• [WHAT NEEDS TO BE DONE]
Where the string "positive" appears in a line of the data, show that line.

• [MATERIAL FOR THIS EXERCISE]
Values estimated by a neural network

ML-DFT (r2SCAN) run on cubic NbVCa₂ (Fm3̄m, #225), (111) face finished: WF = 2.77 eV
ML-r2SCAN with HSE06 band edges run on orthorhombic Sb₆O₁₃ (Imm2, #44), N on the O site (N_O) (remark: further charges may be stable) finished: ε(0/−) − E_v = 1.54 eV
ML-HSE06+SOC run on AlGaP (Al fraction 0.875)/AlGaP (Al fraction 0.5625) interface, strained to GaAs (110) (remark: this method failed a lab check) finished: valence band discontinuity ΔE_v (positive if higher in Al₀.₈₇₅Ga₀.₁₂₅P) = -0.18 eV
ML-hybrid DFT (HSE06) run on orthorhombic Be₃GeVN₅ (Pna2₁, #33) finished: predicted bandgap energy = 3.37 eV
ML-DFT (r2SCAN) run on hexagonal GaCaZnNi₃ (P6̄m2, #187) finished: resistivity ρ at 300 K = 11.3 micro-ohm cm
ML-r2SCAN with HSE06 band edges run on C4H5N3S (P21/c), N vacancy, in the growth that favours it most (remark: further charges may be stable) finished: defect formation energy at mid-gap = 1.66 eV
ML-r2SCAN+rVV10 run on cubic Ir(111) covered by cubic PbS(111) (remark: this method failed a lab check) finished: ideal work of separation (W_sep) = 1.11 J m⁻²
ML-DD-RSH-CAM run on rhombohedral MgTiO₃ (magnesium metatitanate) (R3̄, #148), H interstitial (Hᵢ) (remark: further charges may be stable) finished: ε(0/−) − E_v = 5.73 eV
ML-HSE06+SOC run on In₀.₁₂₅Ga₀.₈₇₅As₀.₂₅Sb₀.₇₅/GaAsSb (Sb fraction 0.9375) interface, strained to GaSb (110) (remark: this method failed a lab check) finished: valence band discontinuity ΔE_v (positive if higher in In₀.₁₂₅Ga₀.₈₇₅As₀.₂₅Sb₀.₇₅) = -0.06 eV
ML-DFT (r2SCAN) run on rhombohedral Ir₂Ti₂Sc (R32, #155) finished: plasma frequency = 2.64 eV
ML-r2SCAN+rVV10 run on melt-quenched amorphous phosphorus silicon oxynitride (P₀.₆₇Si₀.₃₃O₀.₉₃₄N₀.₉₃₄) (remark: a learned potential made the glass) finished: formation energy relative to the pure elements = -1.60 eV/atom
ML-r2SCAN with HSE06's shift run on melt-quenched amorphous S₀.₄₅Se₀.₃₃Ga₀.₁₅Pb₀.₀₇ (remark: a learned potential made the glass; this method failed a lab check) finished: predicted Tauc band gap = 1.34 eV
ML-hybrid DFT (HSE06) run on Cs4TiGe5O12 (P-3) finished: ε_∞ = 3.17
ML-r2SCAN+rVV10 run on tetragonal Zn₂K₃Cl₇ (I4/m, #87) finished: incompressibility = 21.3 GPa
ML-DFT (r2SCAN) run on BaZrNb2O8 (P2) finished: predicted bandgap energy = 3.92 eV
ML-DFT (r2SCAN) run on Sr8Pd23NbO32 (Imm2), (011) surface finished: surface formation energy = 1.45 J m⁻²
ML-hybrid DFT (HSE06) run on C26H28CoN6O8 (P-1) finished: predicted bandgap energy = 3.54 eV
ML-DFT (r2SCAN) run on BaSrZnO3 (Cmcm), (001) surface, from the bulk band edges finished: ionization energy = 4.31 eV
ML-DFT (r2SCAN) run on Ba3Be2Ga2 (Immm), (001) surface finished: surface formation energy = 0.29 J m⁻²
ML-DFT (r2SCAN) run on KHgAlSe3 (P21/c), (010) surface finished: surface formation energy = 0.17 J m⁻²
ML-DFT (r2SCAN) run on film of Pt₃Pb on ZnO(101̄0) finished: γ_int = 0.80 J m⁻²
ML-r2SCAN+rVV10 run on orthorhombic ordered InBr₀.₅Cl₀.₅ (Pmc2₁, #26) finished: incompressibility = 17.8 GPa
ML-r2SCAN+U run on triclinic Pt₄Cu₃Mn₂F₁₄ (P1, #1) finished: E_f = -1.68 eV/atom
ML-r2SCAN+rVV10 run on monoclinic Pt₃Si(110) covered by 2H delafossite AgAlO₂(112̄0) (remark: this method failed a lab check) finished: ideal work of separation (W_sep) = 1.97 J m⁻²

• [ANSWER TO THE PROBLEM]
ML-HSE06+SOC run on AlGaP (Al fraction 0.875)/AlGaP (Al fraction 0.5625) interface, strained to GaAs (110) (remark: this method failed a lab check) finished: valence band discontinuity ΔE_v (positive if higher in Al₀.₈₇₅Ga₀.₁₂₅P) = -0.18 eV
ML-HSE06+SOC run on In₀.₁₂₅Ga₀.₈₇₅As₀.₂₅Sb₀.₇₅/GaAsSb (Sb fraction 0.9375) interface, strained to GaSb (110) (remark: this method failed a lab check) finished: valence band discontinuity ΔE_v (positive if higher in In₀.₁₂₅Ga₀.₈₇₅As₀.₂₅Sb₀.₇₅) = -0.06 eV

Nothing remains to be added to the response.